▸ EXERCISE
Give back exactly the lines running from the line with "Al 1.424 4.123 18.965" to the end of the entries, and only those lines.

── INPUT MATERIAL ──

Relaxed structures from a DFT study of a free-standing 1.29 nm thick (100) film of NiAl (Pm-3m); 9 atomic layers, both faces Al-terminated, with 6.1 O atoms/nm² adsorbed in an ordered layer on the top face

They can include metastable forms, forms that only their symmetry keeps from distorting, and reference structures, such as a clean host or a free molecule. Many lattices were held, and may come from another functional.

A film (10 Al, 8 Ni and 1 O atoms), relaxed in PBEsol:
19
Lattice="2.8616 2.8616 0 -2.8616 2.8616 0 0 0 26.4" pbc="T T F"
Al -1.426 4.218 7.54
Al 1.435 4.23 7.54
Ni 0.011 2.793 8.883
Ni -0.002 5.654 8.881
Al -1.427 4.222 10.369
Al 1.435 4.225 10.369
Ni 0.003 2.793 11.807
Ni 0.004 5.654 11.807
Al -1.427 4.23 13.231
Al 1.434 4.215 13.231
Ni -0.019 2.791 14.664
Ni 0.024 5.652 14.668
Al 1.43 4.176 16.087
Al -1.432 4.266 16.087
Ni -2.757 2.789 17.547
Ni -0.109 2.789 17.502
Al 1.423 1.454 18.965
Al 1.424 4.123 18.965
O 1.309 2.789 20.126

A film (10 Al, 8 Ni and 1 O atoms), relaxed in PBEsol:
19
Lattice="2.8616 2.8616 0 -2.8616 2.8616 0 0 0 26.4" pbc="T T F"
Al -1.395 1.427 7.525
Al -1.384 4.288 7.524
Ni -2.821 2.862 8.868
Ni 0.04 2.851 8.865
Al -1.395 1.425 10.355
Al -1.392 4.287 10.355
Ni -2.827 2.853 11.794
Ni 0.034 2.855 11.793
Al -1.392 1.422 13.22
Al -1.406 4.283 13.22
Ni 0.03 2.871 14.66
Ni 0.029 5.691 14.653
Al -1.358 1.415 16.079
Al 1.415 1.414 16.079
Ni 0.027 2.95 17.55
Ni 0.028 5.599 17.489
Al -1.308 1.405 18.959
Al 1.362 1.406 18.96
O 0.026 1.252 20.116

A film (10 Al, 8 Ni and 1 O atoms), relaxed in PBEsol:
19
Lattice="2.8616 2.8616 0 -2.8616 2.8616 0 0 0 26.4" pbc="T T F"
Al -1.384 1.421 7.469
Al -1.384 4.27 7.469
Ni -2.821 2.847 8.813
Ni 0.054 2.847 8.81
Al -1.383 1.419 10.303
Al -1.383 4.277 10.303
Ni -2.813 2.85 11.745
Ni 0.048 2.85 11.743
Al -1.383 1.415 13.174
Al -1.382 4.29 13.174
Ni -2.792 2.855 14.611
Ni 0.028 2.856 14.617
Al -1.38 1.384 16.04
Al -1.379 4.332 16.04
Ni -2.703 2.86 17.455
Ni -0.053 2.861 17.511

───

▸ YOUR SOLUTION
Al 1.424 4.123 18.965
O 1.309 2.789 20.126

A film (10 Al, 8 Ni and 1 O atoms), relaxed in PBEsol:
19
Lattice="2.8616 2.8616 0 -2.8616 2.8616 0 0 0 26.4" pbc="T T F"
Al -1.395 1.427 7.525
Al -1.384 4.288 7.524
Ni -2.821 2.862 8.868
Ni 0.04 2.851 8.865
Al -1.395 1.425 10.355
Al -1.392 4.287 10.355
Ni -2.827 2.853 11.794
Ni 0.034 2.855 11.793
Al -1.392 1.422 13.22
Al -1.406 4.283 13.22
Ni 0.03 2.871 14.66
Ni 0.029 5.691 14.653
Al -1.358 1.415 16.079
Al 1.415 1.414 16.079
Ni 0.027 2.95 17.55
Ni 0.028 5.599 17.489
Al -1.308 1.405 18.959
Al 1.362 1.406 18.96
O 0.026 1.252 20.116

A film (10 Al, 8 Ni and 1 O atoms), relaxed in PBEsol:
19
Lattice="2.8616 2.8616 0 -2.8616 2.8616 0 0 0 26.4" pbc="T T F"
Al -1.384 1.421 7.469
Al -1.384 4.27 7.469
Ni -2.821 2.847 8.813
Ni 0.054 2.847 8.81
Al -1.383 1.419 10.303
Al -1.383 4.277 10.303
Ni -2.813 2.85 11.745
Ni 0.048 2.85 11.743
Al -1.383 1.415 13.174
Al -1.382 4.29 13.174
Ni -2.792 2.855 14.611
Ni 0.028 2.856 14.617
Al -1.38 1.384 16.04
Al -1.379 4.332 16.04
Ni -2.703 2.86 17.455
Ni -0.053 2.861 17.511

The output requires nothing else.